• **EXERCISE**: Of all the entries below, only the lines from the one with "A: The conduction-band offset (GaAs0.8125Sb0.1875" up to and including the one with "A: The conduction-band offset (GaAs minus" are to be duplicated exactly.

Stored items
Surrogate-model predictions for possibly hypothetical materials (not simulated directly)

| crystal | space group | case | theory | change of the net moment by a vacancy [μB] |
|---|---|---|---|---|
| Fe$_{3}$Ir$_{2}$TeS$_{12}$ | P2$_{1}$/m, no. 11 | neutral S vacancy defect | ML-r2SCAN+rVV10 | 0.006 |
Within ML-DFT-r2SCAN, Ti3Al3NiAgGe5 in C2 is found to have a wavelength (dip in reflectance) of 475 nm.

Within ML-DFT-r2SCAN, Y5Rh6Al in Immm is found to have a wavelength (dip in reflectance) of 436 nm.

Within ML-r²SCAN+rVV10, Sc4GeSbSe2 in P2/m is found to have a wavelength (dip in reflectance) of 504 nm.

ScAgSn<sub>2</sub> in P4/mmm was studied in ML-DFT-r2SCAN, where its wavelength (dip in reflectance) equals 469 nm.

A fitted model's guesses for possibly hypothetical materials:

Task: estimate the ML-HSE06+SOC result for Si0.4375Ge0.53125Sn0.03125/In0.1875Al0.8125As0.625P0.375 on Ge(110) (remark: this method failed a lab check).
Answer: conduction-band offset (In0.1875Al0.8125As0.625P0.375 minus Si0.4375Ge0.53125Sn0.03125) 0.12 eV

Q: What does ML-HSE06+SOC give for the InxGa1−xAs (x = 0.125)/GaAs1−xSbx (x = 0.1875) heterojunction on GaAs(001) (remark: this method failed a lab check)?
A: The conduction-band offset (GaAs0.8125Sb0.1875 minus In0.125Ga0.875As) is 0.14 eV.

Q: What does ML-HSE06+SOC give for Zn0.75Cd0.25S0.625Te0.375/GaAs on InP(001) (remark: this method failed a lab check)?
A: The conduction-band offset (GaAs minus Zn0.75Cd0.25S0.625Te0.375) is -0.33 eV.

Task: estimate the ML-HSE06+SOC result for the In0.125Al0.875As0.25Sb0.75/InAs1−xSbx (x = 0.25) heterojunction on InAs(001) (remark: this method failed a lab check).
Answer: conduction-band offset (InAs0.75Sb0.25 minus In0.125Al0.875As0.25Sb0.75) -1.25 eV

Task: estimate the ML-HSE06+SOC result for the GaAs1−xPx (x = 0.0625)/In0.625Al0.3125Ga0.0625As heterojunction on InP(110) (remark: this method failed a lab check).
Answer: conduction-band offset (In0.625Al0.3125Ga0.0625As minus GaAs0.9375P0.0625) 0.25 eV

Q: What does ML-HSE06+SOC give for the AlxGa1−xN (x = 0.3125)/In0.125Al0.375Ga0.5N heterojunction on In0.1875Ga0.8125N(0001) (remark: this method failed a lab check)?
A: The conduction-band offset (In0.125Al0.375Ga0.5N minus Al0.3125Ga0.6875N) is -0.22 eV.

Q: What does ML-HSE06+SOC give for GaAs/In0.25Al0.25Ga0.5As on InP(001) (remark: this method failed a lab check)?
A: The conduction-band offset (In0.25Al0.25Ga0.5As minus GaAs) is 0.13 eV.

Task: estimate the ML-HSE06+SOC result for the In0.6875Al0.25Ga0.0625P/AlSb heterojunction on CdS0.5Te0.5(001) (remark: this method failed a lab check).
Answer: conduction-band offset (AlSb minus In0.6875Al0.25Ga0.0625P) 0.79 eV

Learned estimates of DFT results for known or invented materials.

Task: estimate the ML-r2SCAN result for SnNb3(PO4)6 [R3].
Answer: average electron effective mass 4 m0

Q: What does ML-r²SCAN+rVV10 give for Li2PdCl6 [Fm-3m]?
A: The average electron effective mass is 0.8 m0.

Q: What does ML-r2SCAN give for La2MgAl2O7 [P42/nnm]?
A: The average electron effective mass is 0.7 m0.

Q: What does ML-r²SCAN+U give for Mn5Si3O12 [Pbam]?
A: The average electron effective mass is 12 m0.

Task: estimate the ML-r2SCAN result for Ba8Mg3Sn2W3O24 [P21/c].
Answer: average electron effective mass 1.9 m0

Q: What does ML-r2SCAN give for Te2H3I [P-3m1]?
A: The average electron effective mass is 0.3 m0.

Task: estimate the ML-r²SCAN+rVV10 result for C16H20O [P21].
Answer: average electron effective mass 6 m0

Task: estimate the ML-r2SCAN result for Ac4ZrGa2Ru2O13 [P21].
Answer: average electron effective mass 2.6 m0

Task: estimate the ML-r²SCAN+rVV10 result for Rb2ScSmS4 [P2/m].
Answer: average electron effective mass 0.7 m0

Q: What does ML-r²SCAN+U+rVV10 give for HfTiCl6 [C2/m]?
A: The average electron effective mass is 2.4 m0.

Q: What does ML-r2SCAN give for KNaSn2F6 [R3]?
A: The average electron effective mass is 1.2 m0.

Task: estimate the ML-r²SCAN+U result for orthorhombic Li3VF6.
Answer: average electron effective mass 45 m0

Task: estimate the ML-r2SCAN result for Cs2K3ReO6 [C2/m].
Answer: average electron effective mass 1.3 m0

Q: What does ML-r²SCAN+rVV10 give for Pr2B3Sb3Te4O20 [P31c]?
A: The average electron effective mass is 1.3 m0.

Q: What does ML-r²SCAN+rVV10 give for KYCd2S4 [R3m]?
A: The average electron effective mass is 0.3 m0.

Q: What does ML-r²SCAN+rVV10 give for In4SnTe7 [Pmn21]?
A: The average electron effective mass is 0.5 m0.

Q: What does ML-r²SCAN+U give for ZnVO3 [P-1]?
A: The average electron effective mass is 4 m0.

Task: estimate the ML-r²SCAN+rVV10 result for HfO(CO3) [P-6m2].
Answer: average electron effective mass 1.2 m0

Task: estimate the ML-r²SCAN+rVV10 result for ZrHTeBr [Pnma].
Answer: average electron effective mass 1.1 m0

Q: What does ML-r2SCAN give for Cs3CoO3 [Cmcm]?
A: The average electron effective mass is 10 m0.

Q: What does ML-r2SCAN give for RbBaB3O6 [P6322]?
A: The average electron effective mass is 0.6 m0.

Q: What does ML-r²SCAN+rVV10 give for AsS3 [P21/m]?
A: The average electron effective mass is 0.6 m0.

Task: estimate the ML-r²SCAN+U+rVV10 result for Rb2KBiCl6 [Pm].
Answer: average electron effective mass 1.2 m0

Q: What does ML-r2SCAN give for TiSn3O8 [I4/m]?
A: The average electron effective mass is 0.8 m0.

Learned estimates of DFT results.

| Formula | Symmetry | System | Functional | Remark | Result |
|---|---|---|---|---|---|
| (110)-oriented orthorhombic Al4CON2 surface | Pmn21, no. 31 | from the bulk band edges | ML-DFT-r2SCAN | - | ionization potential 5.51 eV |
| orthorhombic Cu3NbSe2S2 | Cmm2, no. 35 | F dopant on a S site (F_S) | ML-r2SCAN with HSE06 band edges | further charges may be stable | transition level above valence band (+1/0) 1.50 eV |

TiPt₂Cu (I4/mmm, no. 139) | ML-r²SCAN+rVV10 | shear modulus: 99 GPa
CaAgScS₃ (P2₁/m, no. 11) | ML-r²SCAN+rVV10 | bulk modulus: 63 GPa
amorphous Ge60Ta18Sr16V6 oxynitride with 14% N | an ML model of a learned potential | density: 4.65 g/cm³
Co₂O (010) (Cmcm, no. 63) | ML-r²SCAN+D4 | work function: 4.97 eV
PbSe (Fm3̄m, no. 225), lithium substitutional on lead, in the growth that favours it most | ML-r²SCAN+rVV10 with HSE06 band edges (remark: further charges may be stable) | formation energy with Fermi level in mid gap: -0.18 eV
amorphous P95Zr3Sn2 oxide | ML-r2SCAN (remark: a learned potential made the glass) | static dielectric constant: 5.62
LiNi₂B₂ (P4/mbm, no. 127) | ML-PBEsol | estimated band gap: 0.00 eV
MgLaFeTiO₆ (Pc, no. 7) | ML-HSE06 | estimated band gap: 3.67 eV
NaTb3ZnBi2Se9 (Cmcm) | ML-r2SCAN | shear modulus: 22.8 GPa
Rb₃TaSe₄ (Pnma, no. 62), barium substitutional on rubidium | ML-r²SCAN+rVV10 with HSE06 band edges (remark: further charges may be stable) | transition level above valence band (+1/0): 2.46 eV
LaDyHf₄Ni₂S₁₁ (001) (P1, no. 1) | ML-r²SCAN+rVV10 (remark: 4f levels left out) | ionization energy: 4.53 eV
SrY₂Si₃O₁₀ (P1̄, no. 2) | ML-r²SCAN+rVV10 | energy of formation: -3.48 eV/atom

Estimates from a network trained on simulations for real and hypothetical materials (not simulated directly)

We ran ML-PBEsol + SOC on Ca16Cr7Pd21Au24 in #229 and found that its resistivity ρ at 300 K is 33.8 uOhm cm.
When the (0001) surface of TlBO2 in R-3c is calculated with ML-r²SCAN, the VBM depth below vacuum is 5.28 eV.
When migration of the yttrium vacancy in YDySeO6 in #163 (ion charge: 3, path: the easiest) is calculated with ML-r2SCAN+U on a learned potential's paths, the migration energy barrier is 2.92 eV.
When the (0 1 1) facet of Na3Sn2Ge2H9S11O3 in #4 is calculated with ML-r2SCAN+rVV10, the surface energy per unit area is 0.31 J/m².
We ran ML-r2SCAN+rVV10 on Sr3(BSe3)2 in #167 (absolute temperature 300 K) and found that its monoisotopic lattice thermal conductivity is 0.64 W/mK.
When Pt6CuZn5 in #71 is calculated with ML-r²SCAN, the bare plasma frequency ωpl is 6.58 eV.
We ran ML-r²SCAN on the (1 0 0) facet of SrSiN2 in #62 and found that its surface energy per unit area is 1.15 J/m².
When Al vacancy in Hg2Ge2AlP3 in C2 is calculated with ML-r2SCAN with HSE06 band edges (remark: further charges may be stable), the charge-state transition level (0/1−) referenced to the VBM is 0.19 eV.
We ran an ML model of the study of a defect (r2SCAN, against HSE06's band edges) on interstitial carbon (C(i)) in BeAlBO4 in #7 (remark: further charges may be stable) and found that its defect formation enthalpy at mid-gap EF under the growth conditions most favourable to the defect is 6.63 eV.
When Lu2Ti4O11 in #15 is calculated with ML-r²SCAN, the static relative permittivity is 29.1.
When the (10-14) surface of La2Nd2MnTe2Au in R-3m is calculated with ML-r²SCAN, the surface energy per unit area is 0.69 J/m².
We ran ML-HSE06 + SOC on Al0.1875Ga0.8125Sb/In0.375Ga0.625As0.8125Sb0.1875 on AlSb(001) (remark: this method failed a lab check) and found that its VBO (first layer relative to the second layer) is 0.12 eV.
We ran ML-r²SCAN on the (2 0 1) facet of Hf6Zr3Zn12Cu4Au8 in #12 and found that its surface energy per unit area is 1.61 J/m².
When amorphous gallium-arsenic-tellurium-selenium (25 at.% Ga, 8 at.% As, 56 at.% Te and 11 at.% Se) is calculated with an ML model of a learned potential, the specific mass is 5.19 g/cm^3.
We ran ML-r2SCAN+U+rVV10 on the (100) surface of CuTiO3 in P21/c and found that its VBM depth below vacuum is 6.69 eV.
When Co3P in P-3m1 is calculated with ML-r²SCAN, the bulk modulus B is 216 GPa.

• **EXPECTED OUTPUT**:
A: The conduction-band offset (GaAs0.8125Sb0.1875 minus In0.125Ga0.875As) is 0.14 eV.

Q: What does ML-HSE06+SOC give for Zn0.75Cd0.25S0.625Te0.375/GaAs on InP(001) (remark: this method failed a lab check)?
A: The conduction-band offset (GaAs minus Zn0.75Cd0.25S0.625Te0.375) is -0.33 eV.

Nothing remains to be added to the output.